### Exercise brief
Which lines of the entries below include "functional"? List them all.

:: Source information ::

Properties predicted by machine learning for known or invented materials.

[ML-r2SCAN] CrPt3 (2 2 1) surface (Pm-3m): hydrogen adsorption energy calculated with the r²SCAN functional = -0.62 eV
[ML-r²SCAN on a learned potential's paths] Cd6In2O (Fm-3m), Cd(i) migration, path: the easiest: activation energy for migration = 0.10 eV
[ML-r²SCAN+U] Sc6Zn3Fe3S2O19 (P-6m2): estimated bandgap = 1.66 eV
[ML-r²SCAN+rVV10 with HSE06 band edges] monolayer Sb2Te3 on Pb(100) (remark: this method failed a lab check): electron Schottky barrier = -0.22 eV
[ML-r2SCAN] Mg12Sn3GeF8 (R-3m): bulk modulus = 58 GPa
[ML-r2SCAN] ZrRhSi3 (Cmmm), (151) surface: nitrogen adsorption energy calculated with the r²SCAN functional = -1.28 eV
[ML-r²SCAN+rVV10] amorphous Si0.95Zr0.05O1.66N0.226 (remark: a learned potential made the glass): mass density (ρ) = 2.46 g/cm3
[ML-r2SCAN] Ca2GeO4 (Fd-3m): electronic dielectric constant = 3.43
[ML-r2SCAN] Ca2(NO3)(OH)3 (P-62m): static dielectric constant = 7.8
[ML-HSE06 + spin-orbit coupling] GeSn (Sn content 6.25%)/AlGaAs (Al content 93.75%) interface (substrate: GaAs(001)) (remark: this method failed a lab check): band offset VBM(first layer) − VBM(second layer) = 1.33 eV
[ML-r²SCAN+rVV10] amorphous Te67Mg33 oxide (remark: a learned potential made the glass): mass density (ρ) = 5.03 g/cm3
[ML-r²SCAN+rVV10] ordered Cd0.8Zn0.2Se (5 1 0) surface (Cmc21): VBM depth below vacuum = 5.99 eV
[ML-r2SCAN] BaPb2Ir3O11 (Pn-3): ΔHf = -1.22 eV atom⁻¹
[ML-r²SCAN+rVV10] WXeIClF14 (P63/m): effective mass of electrons = 8.5 m_e
[ML-r2SCAN] Ca4NiO5 (3 1 -2) surface (C2/m): VBM depth below vacuum = 3.83 eV
[ML-r²SCAN+rVV10 with HSE06 band edges] monolayer BiOBr on CoSi2(111) (remark: this method failed a lab check): electron Schottky barrier = 0.07 eV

:::

### Solution for this exercise
[ML-r2SCAN] CrPt3 (2 2 1) surface (Pm-3m): hydrogen adsorption energy calculated with the r²SCAN functional = -0.62 eV
[ML-r2SCAN] ZrRhSi3 (Cmmm), (151) surface: nitrogen adsorption energy calculated with the r²SCAN functional = -1.28 eV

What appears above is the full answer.